**Problem details**
Repeat only the stretch of lines below that runs from the line with "Task: estimate the r2SCAN result for Cr₅Ge₃" through the line with "Simulation summary", unaltered.

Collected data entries
════════════════
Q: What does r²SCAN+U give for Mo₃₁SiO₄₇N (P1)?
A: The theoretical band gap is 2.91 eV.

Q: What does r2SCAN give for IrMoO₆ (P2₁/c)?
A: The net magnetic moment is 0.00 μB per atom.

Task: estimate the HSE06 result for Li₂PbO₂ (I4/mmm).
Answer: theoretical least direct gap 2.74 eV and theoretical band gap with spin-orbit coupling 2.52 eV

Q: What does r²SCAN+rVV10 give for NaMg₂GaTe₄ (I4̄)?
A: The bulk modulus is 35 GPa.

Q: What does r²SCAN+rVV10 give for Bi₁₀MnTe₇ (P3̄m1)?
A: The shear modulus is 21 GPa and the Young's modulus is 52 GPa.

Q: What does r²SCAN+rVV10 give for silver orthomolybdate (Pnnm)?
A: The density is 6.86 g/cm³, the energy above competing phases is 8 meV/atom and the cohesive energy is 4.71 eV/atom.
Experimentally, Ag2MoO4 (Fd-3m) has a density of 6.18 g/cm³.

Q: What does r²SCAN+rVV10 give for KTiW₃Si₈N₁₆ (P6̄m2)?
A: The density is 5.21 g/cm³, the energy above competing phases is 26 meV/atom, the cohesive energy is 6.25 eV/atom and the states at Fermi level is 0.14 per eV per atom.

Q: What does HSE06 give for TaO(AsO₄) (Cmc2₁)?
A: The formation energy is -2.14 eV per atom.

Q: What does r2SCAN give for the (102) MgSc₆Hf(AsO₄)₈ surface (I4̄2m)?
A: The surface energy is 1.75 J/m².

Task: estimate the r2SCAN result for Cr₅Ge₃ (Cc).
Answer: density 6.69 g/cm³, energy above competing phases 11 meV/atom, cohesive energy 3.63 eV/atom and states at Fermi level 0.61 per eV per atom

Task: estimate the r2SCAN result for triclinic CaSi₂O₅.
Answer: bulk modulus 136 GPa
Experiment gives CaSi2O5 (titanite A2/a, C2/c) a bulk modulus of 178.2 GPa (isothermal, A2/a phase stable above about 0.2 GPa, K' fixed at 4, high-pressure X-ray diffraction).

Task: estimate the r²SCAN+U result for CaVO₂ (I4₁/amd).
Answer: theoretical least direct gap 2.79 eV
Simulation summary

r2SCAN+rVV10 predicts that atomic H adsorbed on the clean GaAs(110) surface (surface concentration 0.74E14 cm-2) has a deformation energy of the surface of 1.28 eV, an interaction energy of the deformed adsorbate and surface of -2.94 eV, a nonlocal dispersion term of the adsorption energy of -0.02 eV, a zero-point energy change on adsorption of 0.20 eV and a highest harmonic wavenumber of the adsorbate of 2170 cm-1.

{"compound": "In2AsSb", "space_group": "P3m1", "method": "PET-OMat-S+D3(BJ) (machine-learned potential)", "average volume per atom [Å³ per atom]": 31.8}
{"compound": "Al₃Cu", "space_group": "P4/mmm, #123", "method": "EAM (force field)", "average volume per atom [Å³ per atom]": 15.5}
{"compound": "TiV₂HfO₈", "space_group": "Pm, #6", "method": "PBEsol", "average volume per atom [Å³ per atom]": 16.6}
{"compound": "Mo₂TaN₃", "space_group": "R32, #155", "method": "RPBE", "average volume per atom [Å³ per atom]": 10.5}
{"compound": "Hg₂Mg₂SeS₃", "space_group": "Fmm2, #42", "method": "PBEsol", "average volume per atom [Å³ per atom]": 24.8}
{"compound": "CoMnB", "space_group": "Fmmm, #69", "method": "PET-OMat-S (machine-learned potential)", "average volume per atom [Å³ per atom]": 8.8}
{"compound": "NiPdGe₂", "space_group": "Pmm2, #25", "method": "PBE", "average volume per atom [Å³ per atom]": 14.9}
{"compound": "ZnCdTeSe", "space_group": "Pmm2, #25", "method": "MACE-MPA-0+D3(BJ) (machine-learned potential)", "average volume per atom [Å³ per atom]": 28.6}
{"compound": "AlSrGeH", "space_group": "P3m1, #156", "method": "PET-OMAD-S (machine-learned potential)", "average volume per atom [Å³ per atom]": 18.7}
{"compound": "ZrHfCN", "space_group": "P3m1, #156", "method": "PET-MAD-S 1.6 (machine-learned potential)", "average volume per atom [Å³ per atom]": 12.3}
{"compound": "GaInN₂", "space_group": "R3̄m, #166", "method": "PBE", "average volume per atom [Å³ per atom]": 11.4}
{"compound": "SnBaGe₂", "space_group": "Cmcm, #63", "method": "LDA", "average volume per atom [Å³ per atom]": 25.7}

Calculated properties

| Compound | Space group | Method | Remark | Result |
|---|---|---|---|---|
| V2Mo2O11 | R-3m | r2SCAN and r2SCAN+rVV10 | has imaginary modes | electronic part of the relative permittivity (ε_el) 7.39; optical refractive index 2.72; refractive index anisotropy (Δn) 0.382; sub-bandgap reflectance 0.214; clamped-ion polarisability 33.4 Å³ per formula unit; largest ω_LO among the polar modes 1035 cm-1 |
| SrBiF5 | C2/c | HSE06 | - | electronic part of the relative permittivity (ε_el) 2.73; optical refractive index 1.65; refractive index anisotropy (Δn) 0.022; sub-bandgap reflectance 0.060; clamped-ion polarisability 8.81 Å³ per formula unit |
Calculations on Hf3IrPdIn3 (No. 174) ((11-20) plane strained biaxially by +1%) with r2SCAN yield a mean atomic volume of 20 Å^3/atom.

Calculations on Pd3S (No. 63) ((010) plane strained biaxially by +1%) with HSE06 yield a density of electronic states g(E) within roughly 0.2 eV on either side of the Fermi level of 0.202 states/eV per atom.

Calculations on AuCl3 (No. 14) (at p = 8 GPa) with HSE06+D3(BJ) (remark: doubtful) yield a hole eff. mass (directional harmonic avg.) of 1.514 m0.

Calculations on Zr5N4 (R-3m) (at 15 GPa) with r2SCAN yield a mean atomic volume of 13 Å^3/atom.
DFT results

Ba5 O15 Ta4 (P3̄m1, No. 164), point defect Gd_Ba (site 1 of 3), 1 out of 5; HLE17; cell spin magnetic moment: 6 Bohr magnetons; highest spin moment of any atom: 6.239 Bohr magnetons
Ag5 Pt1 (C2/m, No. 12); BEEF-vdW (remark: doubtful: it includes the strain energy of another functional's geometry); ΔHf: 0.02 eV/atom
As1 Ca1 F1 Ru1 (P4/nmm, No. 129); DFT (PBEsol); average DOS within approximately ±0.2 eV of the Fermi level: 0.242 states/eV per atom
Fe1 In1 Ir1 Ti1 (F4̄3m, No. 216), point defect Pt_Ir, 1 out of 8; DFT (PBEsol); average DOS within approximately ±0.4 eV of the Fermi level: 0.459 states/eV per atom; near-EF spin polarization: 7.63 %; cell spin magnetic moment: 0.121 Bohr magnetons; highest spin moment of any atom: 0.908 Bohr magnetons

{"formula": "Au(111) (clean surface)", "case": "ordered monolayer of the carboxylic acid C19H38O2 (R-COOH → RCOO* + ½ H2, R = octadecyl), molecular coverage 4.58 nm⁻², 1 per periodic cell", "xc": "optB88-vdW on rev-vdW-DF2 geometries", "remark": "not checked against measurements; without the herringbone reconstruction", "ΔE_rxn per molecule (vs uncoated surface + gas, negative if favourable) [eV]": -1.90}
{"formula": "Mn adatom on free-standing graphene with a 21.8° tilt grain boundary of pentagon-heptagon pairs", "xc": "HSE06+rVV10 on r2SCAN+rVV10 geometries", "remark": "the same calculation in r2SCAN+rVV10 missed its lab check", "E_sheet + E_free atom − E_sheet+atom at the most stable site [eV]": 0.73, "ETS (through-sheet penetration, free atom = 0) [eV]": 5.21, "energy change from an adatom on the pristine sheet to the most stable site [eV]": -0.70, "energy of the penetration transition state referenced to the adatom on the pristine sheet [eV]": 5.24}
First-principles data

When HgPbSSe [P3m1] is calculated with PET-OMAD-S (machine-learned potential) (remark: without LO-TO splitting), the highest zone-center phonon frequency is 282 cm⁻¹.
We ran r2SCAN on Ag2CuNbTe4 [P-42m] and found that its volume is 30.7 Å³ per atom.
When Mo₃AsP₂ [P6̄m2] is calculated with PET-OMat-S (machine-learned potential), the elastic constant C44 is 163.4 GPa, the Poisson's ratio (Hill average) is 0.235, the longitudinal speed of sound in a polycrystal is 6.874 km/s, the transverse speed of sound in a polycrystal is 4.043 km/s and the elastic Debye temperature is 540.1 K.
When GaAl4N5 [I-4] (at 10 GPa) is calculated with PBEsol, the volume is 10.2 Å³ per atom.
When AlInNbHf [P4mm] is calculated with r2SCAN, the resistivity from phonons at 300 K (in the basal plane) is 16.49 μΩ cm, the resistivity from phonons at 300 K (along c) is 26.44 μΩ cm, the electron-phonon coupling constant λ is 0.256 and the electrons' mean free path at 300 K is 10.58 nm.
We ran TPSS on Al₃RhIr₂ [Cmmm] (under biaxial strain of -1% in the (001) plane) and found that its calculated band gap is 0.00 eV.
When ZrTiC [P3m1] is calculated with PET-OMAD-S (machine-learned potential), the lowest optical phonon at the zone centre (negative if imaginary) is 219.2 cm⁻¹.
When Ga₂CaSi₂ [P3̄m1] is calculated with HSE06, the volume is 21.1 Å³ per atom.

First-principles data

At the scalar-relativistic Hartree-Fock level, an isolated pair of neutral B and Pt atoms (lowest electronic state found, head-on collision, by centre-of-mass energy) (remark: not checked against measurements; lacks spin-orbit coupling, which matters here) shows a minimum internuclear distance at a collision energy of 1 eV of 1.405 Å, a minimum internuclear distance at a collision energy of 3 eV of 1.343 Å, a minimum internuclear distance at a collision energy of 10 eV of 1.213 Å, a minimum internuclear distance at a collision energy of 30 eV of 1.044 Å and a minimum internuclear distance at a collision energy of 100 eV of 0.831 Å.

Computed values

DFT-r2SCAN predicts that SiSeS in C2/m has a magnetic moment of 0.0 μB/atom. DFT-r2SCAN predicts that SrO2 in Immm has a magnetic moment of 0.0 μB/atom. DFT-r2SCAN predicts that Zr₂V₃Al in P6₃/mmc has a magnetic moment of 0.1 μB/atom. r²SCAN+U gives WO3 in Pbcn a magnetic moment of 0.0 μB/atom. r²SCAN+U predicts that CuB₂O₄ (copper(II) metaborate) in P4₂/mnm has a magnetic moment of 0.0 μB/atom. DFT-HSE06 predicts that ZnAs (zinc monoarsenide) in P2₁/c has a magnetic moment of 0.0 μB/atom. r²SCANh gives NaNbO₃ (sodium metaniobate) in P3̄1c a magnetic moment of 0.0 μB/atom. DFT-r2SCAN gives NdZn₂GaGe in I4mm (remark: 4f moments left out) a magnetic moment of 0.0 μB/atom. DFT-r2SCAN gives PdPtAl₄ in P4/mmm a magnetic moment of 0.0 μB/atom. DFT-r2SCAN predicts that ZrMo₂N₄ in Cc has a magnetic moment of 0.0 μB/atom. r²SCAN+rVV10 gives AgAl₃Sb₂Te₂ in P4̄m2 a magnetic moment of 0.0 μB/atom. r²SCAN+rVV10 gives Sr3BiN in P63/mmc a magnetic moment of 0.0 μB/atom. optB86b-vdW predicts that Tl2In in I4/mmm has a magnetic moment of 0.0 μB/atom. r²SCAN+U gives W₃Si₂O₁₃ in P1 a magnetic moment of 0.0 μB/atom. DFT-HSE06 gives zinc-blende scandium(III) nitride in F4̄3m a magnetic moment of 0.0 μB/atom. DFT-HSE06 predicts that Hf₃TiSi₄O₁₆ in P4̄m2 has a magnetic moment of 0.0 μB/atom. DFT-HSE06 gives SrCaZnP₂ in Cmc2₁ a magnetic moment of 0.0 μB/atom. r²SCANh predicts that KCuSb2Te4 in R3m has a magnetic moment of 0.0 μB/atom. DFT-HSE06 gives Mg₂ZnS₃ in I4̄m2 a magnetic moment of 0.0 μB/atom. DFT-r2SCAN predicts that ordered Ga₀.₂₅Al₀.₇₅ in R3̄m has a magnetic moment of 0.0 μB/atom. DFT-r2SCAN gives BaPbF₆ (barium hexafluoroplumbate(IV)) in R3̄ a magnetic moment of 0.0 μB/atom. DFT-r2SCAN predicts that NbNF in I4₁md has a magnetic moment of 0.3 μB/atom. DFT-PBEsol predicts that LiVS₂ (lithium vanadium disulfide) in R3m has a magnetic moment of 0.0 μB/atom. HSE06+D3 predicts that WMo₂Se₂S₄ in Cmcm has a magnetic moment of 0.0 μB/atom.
════════════════
**Solution for this problem**
Task: estimate the r2SCAN result for Cr₅Ge₃ (Cc).
Answer: density 6.69 g/cm³, energy above competing phases 11 meV/atom, cohesive energy 3.63 eV/atom and states at Fermi level 0.61 per eV per atom

Task: estimate the r2SCAN result for triclinic CaSi₂O₅.
Answer: bulk modulus 136 GPa
Experiment gives CaSi2O5 (titanite A2/a, C2/c) a bulk modulus of 178.2 GPa (isothermal, A2/a phase stable above about 0.2 GPa, K' fixed at 4, high-pressure X-ray diffraction).

Task: estimate the r²SCAN+U result for CaVO₂ (I4₁/amd).
Answer: theoretical least direct gap 2.79 eV
Simulation summary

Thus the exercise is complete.